**YOUR ASSIGNMENT**
All of the records must come back exactly. Please repeat them in full.

**MATERIAL FOR THE TASK**

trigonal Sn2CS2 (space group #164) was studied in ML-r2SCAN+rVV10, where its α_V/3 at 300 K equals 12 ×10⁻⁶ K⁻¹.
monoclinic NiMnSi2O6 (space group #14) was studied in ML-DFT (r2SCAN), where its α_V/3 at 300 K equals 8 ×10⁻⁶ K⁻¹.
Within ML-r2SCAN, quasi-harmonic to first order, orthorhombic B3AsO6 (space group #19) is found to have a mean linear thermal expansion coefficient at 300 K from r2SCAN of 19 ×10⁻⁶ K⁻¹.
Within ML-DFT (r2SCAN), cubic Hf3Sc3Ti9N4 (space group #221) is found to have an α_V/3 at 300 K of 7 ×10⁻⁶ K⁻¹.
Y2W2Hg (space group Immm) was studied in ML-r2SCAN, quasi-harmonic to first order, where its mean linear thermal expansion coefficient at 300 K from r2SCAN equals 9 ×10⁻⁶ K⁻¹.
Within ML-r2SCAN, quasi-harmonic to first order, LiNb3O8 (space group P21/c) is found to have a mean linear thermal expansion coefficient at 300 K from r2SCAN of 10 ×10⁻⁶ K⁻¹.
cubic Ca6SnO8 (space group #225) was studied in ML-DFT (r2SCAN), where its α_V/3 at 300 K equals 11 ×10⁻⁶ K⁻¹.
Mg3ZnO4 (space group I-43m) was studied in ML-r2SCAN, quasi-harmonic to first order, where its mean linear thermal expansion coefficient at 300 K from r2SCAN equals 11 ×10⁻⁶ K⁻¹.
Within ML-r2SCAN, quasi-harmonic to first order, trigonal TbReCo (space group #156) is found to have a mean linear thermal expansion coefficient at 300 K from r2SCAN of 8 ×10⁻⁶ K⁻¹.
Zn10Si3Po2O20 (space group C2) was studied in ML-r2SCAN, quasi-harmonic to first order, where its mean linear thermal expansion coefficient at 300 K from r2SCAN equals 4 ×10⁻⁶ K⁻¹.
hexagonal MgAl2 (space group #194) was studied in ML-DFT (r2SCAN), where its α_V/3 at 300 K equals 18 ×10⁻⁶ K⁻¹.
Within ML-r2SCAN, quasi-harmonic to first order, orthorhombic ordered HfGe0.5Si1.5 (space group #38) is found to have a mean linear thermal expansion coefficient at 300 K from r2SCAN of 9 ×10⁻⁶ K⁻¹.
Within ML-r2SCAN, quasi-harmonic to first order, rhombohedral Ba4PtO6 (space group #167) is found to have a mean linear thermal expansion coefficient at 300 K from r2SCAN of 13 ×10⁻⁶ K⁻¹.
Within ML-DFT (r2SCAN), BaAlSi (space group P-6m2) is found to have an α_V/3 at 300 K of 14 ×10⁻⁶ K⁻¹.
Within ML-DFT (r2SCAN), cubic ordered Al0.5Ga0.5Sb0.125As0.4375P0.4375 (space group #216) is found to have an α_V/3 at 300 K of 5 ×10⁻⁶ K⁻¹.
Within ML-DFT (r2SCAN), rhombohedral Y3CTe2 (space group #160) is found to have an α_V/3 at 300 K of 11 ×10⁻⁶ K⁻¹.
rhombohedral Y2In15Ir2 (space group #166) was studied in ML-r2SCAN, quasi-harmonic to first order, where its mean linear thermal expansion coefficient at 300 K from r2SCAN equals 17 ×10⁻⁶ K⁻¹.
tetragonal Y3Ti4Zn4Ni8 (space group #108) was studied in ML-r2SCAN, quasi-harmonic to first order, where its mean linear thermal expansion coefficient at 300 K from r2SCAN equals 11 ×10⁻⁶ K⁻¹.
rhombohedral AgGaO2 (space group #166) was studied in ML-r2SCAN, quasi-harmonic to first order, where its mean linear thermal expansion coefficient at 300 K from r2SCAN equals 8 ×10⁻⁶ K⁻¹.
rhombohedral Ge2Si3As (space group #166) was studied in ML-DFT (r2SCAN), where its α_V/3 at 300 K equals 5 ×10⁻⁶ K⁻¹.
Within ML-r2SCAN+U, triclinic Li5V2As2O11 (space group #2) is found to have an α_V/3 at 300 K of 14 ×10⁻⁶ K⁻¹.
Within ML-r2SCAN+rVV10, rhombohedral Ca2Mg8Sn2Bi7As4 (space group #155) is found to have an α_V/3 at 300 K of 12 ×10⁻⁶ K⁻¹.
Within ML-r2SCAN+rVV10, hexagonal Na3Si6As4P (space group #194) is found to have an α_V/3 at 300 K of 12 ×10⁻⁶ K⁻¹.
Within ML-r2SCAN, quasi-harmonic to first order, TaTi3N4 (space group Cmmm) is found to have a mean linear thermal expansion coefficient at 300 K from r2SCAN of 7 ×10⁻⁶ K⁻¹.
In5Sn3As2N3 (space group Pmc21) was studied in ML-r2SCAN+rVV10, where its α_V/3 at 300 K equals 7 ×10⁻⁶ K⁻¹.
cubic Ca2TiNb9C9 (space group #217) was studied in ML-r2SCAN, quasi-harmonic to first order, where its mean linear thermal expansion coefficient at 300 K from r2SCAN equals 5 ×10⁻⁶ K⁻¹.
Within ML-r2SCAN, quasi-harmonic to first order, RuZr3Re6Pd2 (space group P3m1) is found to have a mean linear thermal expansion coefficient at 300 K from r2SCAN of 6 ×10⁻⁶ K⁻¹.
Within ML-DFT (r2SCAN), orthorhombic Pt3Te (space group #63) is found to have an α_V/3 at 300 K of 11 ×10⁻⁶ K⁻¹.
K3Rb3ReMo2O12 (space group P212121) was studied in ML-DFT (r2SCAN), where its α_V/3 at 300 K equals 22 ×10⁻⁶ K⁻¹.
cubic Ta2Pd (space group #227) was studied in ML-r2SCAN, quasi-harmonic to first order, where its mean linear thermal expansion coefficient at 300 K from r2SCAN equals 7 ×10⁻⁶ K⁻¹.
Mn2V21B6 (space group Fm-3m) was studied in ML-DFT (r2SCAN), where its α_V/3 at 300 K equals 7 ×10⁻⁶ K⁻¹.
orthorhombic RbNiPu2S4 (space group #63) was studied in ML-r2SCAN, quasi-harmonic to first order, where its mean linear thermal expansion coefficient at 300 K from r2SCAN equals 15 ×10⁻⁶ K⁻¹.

**WRITTEN ANSWER**
trigonal Sn2CS2 (space group #164) was studied in ML-r2SCAN+rVV10, where its α_V/3 at 300 K equals 12 ×10⁻⁶ K⁻¹.
monoclinic NiMnSi2O6 (space group #14) was studied in ML-DFT (r2SCAN), where its α_V/3 at 300 K equals 8 ×10⁻⁶ K⁻¹.
Within ML-r2SCAN, quasi-harmonic to first order, orthorhombic B3AsO6 (space group #19) is found to have a mean linear thermal expansion coefficient at 300 K from r2SCAN of 19 ×10⁻⁶ K⁻¹.
Within ML-DFT (r2SCAN), cubic Hf3Sc3Ti9N4 (space group #221) is found to have an α_V/3 at 300 K of 7 ×10⁻⁶ K⁻¹.
Y2W2Hg (space group Immm) was studied in ML-r2SCAN, quasi-harmonic to first order, where its mean linear thermal expansion coefficient at 300 K from r2SCAN equals 9 ×10⁻⁶ K⁻¹.
Within ML-r2SCAN, quasi-harmonic to first order, LiNb3O8 (space group P21/c) is found to have a mean linear thermal expansion coefficient at 300 K from r2SCAN of 10 ×10⁻⁶ K⁻¹.
cubic Ca6SnO8 (space group #225) was studied in ML-DFT (r2SCAN), where its α_V/3 at 300 K equals 11 ×10⁻⁶ K⁻¹.
Mg3ZnO4 (space group I-43m) was studied in ML-r2SCAN, quasi-harmonic to first order, where its mean linear thermal expansion coefficient at 300 K from r2SCAN equals 11 ×10⁻⁶ K⁻¹.
Within ML-r2SCAN, quasi-harmonic to first order, trigonal TbReCo (space group #156) is found to have a mean linear thermal expansion coefficient at 300 K from r2SCAN of 8 ×10⁻⁶ K⁻¹.
Zn10Si3Po2O20 (space group C2) was studied in ML-r2SCAN, quasi-harmonic to first order, where its mean linear thermal expansion coefficient at 300 K from r2SCAN equals 4 ×10⁻⁶ K⁻¹.
hexagonal MgAl2 (space group #194) was studied in ML-DFT (r2SCAN), where its α_V/3 at 300 K equals 18 ×10⁻⁶ K⁻¹.
Within ML-r2SCAN, quasi-harmonic to first order, orthorhombic ordered HfGe0.5Si1.5 (space group #38) is found to have a mean linear thermal expansion coefficient at 300 K from r2SCAN of 9 ×10⁻⁶ K⁻¹.
Within ML-r2SCAN, quasi-harmonic to first order, rhombohedral Ba4PtO6 (space group #167) is found to have a mean linear thermal expansion coefficient at 300 K from r2SCAN of 13 ×10⁻⁶ K⁻¹.
Within ML-DFT (r2SCAN), BaAlSi (space group P-6m2) is found to have an α_V/3 at 300 K of 14 ×10⁻⁶ K⁻¹.
Within ML-DFT (r2SCAN), cubic ordered Al0.5Ga0.5Sb0.125As0.4375P0.4375 (space group #216) is found to have an α_V/3 at 300 K of 5 ×10⁻⁶ K⁻¹.
Within ML-DFT (r2SCAN), rhombohedral Y3CTe2 (space group #160) is found to have an α_V/3 at 300 K of 11 ×10⁻⁶ K⁻¹.
rhombohedral Y2In15Ir2 (space group #166) was studied in ML-r2SCAN, quasi-harmonic to first order, where its mean linear thermal expansion coefficient at 300 K from r2SCAN equals 17 ×10⁻⁶ K⁻¹.
tetragonal Y3Ti4Zn4Ni8 (space group #108) was studied in ML-r2SCAN, quasi-harmonic to first order, where its mean linear thermal expansion coefficient at 300 K from r2SCAN equals 11 ×10⁻⁶ K⁻¹.
rhombohedral AgGaO2 (space group #166) was studied in ML-r2SCAN, quasi-harmonic to first order, where its mean linear thermal expansion coefficient at 300 K from r2SCAN equals 8 ×10⁻⁶ K⁻¹.
rhombohedral Ge2Si3As (space group #166) was studied in ML-DFT (r2SCAN), where its α_V/3 at 300 K equals 5 ×10⁻⁶ K⁻¹.
Within ML-r2SCAN+U, triclinic Li5V2As2O11 (space group #2) is found to have an α_V/3 at 300 K of 14 ×10⁻⁶ K⁻¹.
Within ML-r2SCAN+rVV10, rhombohedral Ca2Mg8Sn2Bi7As4 (space group #155) is found to have an α_V/3 at 300 K of 12 ×10⁻⁶ K⁻¹.
Within ML-r2SCAN+rVV10, hexagonal Na3Si6As4P (space group #194) is found to have an α_V/3 at 300 K of 12 ×10⁻⁶ K⁻¹.
Within ML-r2SCAN, quasi-harmonic to first order, TaTi3N4 (space group Cmmm) is found to have a mean linear thermal expansion coefficient at 300 K from r2SCAN of 7 ×10⁻⁶ K⁻¹.
In5Sn3As2N3 (space group Pmc21) was studied in ML-r2SCAN+rVV10, where its α_V/3 at 300 K equals 7 ×10⁻⁶ K⁻¹.
cubic Ca2TiNb9C9 (space group #217) was studied in ML-r2SCAN, quasi-harmonic to first order, where its mean linear thermal expansion coefficient at 300 K from r2SCAN equals 5 ×10⁻⁶ K⁻¹.
Within ML-r2SCAN, quasi-harmonic to first order, RuZr3Re6Pd2 (space group P3m1) is found to have a mean linear thermal expansion coefficient at 300 K from r2SCAN of 6 ×10⁻⁶ K⁻¹.
Within ML-DFT (r2SCAN), orthorhombic Pt3Te (space group #63) is found to have an α_V/3 at 300 K of 11 ×10⁻⁶ K⁻¹.
K3Rb3ReMo2O12 (space group P212121) was studied in ML-DFT (r2SCAN), where its α_V/3 at 300 K equals 22 ×10⁻⁶ K⁻¹.
cubic Ta2Pd (space group #227) was studied in ML-r2SCAN, quasi-harmonic to first order, where its mean linear thermal expansion coefficient at 300 K from r2SCAN equals 7 ×10⁻⁶ K⁻¹.
Mn2V21B6 (space group Fm-3m) was studied in ML-DFT (r2SCAN), where its α_V/3 at 300 K equals 7 ×10⁻⁶ K⁻¹.
orthorhombic RbNiPu2S4 (space group #63) was studied in ML-r2SCAN, quasi-harmonic to first order, where its mean linear thermal expansion coefficient at 300 K from r2SCAN equals 15 ×10⁻⁶ K⁻¹.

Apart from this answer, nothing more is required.